▶ **Exercise requirements**: Given the entries that follow, write out exactly the lines starting at the one containing "La4O4SeS2 in Amm2, No." and ending at the one containing "Sr5N2Se2 in C2/m, No.", both ends included, and only those.

▶ **Data for review**:
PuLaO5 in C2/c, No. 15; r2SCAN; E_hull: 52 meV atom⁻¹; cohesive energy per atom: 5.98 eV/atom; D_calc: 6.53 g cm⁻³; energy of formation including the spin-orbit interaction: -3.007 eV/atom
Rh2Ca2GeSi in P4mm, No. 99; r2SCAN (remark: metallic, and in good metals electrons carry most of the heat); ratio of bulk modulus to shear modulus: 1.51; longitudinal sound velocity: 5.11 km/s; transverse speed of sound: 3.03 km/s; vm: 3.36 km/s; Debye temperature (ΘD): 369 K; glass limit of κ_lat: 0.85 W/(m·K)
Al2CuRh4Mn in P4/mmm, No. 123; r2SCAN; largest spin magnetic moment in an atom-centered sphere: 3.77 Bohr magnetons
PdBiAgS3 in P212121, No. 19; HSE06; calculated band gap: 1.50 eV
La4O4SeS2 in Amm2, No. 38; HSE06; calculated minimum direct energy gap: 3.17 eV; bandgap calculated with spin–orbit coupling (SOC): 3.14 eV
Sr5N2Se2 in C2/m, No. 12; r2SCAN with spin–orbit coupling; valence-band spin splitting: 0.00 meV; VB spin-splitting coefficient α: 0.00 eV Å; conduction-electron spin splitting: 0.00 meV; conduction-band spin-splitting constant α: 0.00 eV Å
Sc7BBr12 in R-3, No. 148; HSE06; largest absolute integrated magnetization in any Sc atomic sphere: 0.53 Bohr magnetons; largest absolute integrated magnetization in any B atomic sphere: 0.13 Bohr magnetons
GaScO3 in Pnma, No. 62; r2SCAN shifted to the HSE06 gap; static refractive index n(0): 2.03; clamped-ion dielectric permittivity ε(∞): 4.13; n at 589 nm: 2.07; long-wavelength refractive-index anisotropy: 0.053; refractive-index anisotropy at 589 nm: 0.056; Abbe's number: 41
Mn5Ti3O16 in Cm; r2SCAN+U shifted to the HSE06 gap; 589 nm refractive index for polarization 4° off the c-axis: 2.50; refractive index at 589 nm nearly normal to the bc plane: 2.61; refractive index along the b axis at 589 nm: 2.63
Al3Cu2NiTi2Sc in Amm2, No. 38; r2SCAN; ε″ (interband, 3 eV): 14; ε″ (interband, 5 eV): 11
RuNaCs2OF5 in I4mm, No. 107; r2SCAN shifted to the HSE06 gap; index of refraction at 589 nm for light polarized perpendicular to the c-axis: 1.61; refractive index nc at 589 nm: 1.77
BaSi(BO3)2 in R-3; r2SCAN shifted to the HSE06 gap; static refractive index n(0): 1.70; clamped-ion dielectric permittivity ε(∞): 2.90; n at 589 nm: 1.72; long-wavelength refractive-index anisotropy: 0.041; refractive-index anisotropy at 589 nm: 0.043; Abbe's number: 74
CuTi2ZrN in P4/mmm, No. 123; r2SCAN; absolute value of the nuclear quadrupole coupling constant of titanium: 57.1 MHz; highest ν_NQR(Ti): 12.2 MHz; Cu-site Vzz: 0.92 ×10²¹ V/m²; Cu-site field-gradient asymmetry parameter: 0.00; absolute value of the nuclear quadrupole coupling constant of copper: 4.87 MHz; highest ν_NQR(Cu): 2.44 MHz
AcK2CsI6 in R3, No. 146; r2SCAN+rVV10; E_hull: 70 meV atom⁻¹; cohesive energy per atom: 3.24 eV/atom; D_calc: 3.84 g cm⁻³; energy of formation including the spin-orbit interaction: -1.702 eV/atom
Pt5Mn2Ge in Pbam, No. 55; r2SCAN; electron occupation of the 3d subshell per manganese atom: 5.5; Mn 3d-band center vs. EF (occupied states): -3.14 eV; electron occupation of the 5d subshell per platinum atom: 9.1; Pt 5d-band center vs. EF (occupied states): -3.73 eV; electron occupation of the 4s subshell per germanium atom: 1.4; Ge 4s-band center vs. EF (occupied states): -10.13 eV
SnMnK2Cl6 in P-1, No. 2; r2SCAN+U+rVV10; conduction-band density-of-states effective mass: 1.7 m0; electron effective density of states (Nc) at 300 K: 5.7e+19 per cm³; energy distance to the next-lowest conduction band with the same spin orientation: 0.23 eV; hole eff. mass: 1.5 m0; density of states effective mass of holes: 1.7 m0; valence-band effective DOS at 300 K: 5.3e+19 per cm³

▶ **Task solution**:
La4O4SeS2 in Amm2, No. 38; HSE06; calculated minimum direct energy gap: 3.17 eV; bandgap calculated with spin–orbit coupling (SOC): 3.14 eV
Sr5N2Se2 in C2/m, No. 12; r2SCAN with spin–orbit coupling; valence-band spin splitting: 0.00 meV; VB spin-splitting coefficient α: 0.00 eV Å; conduction-electron spin splitting: 0.00 meV; conduction-band spin-splitting constant α: 0.00 eV Å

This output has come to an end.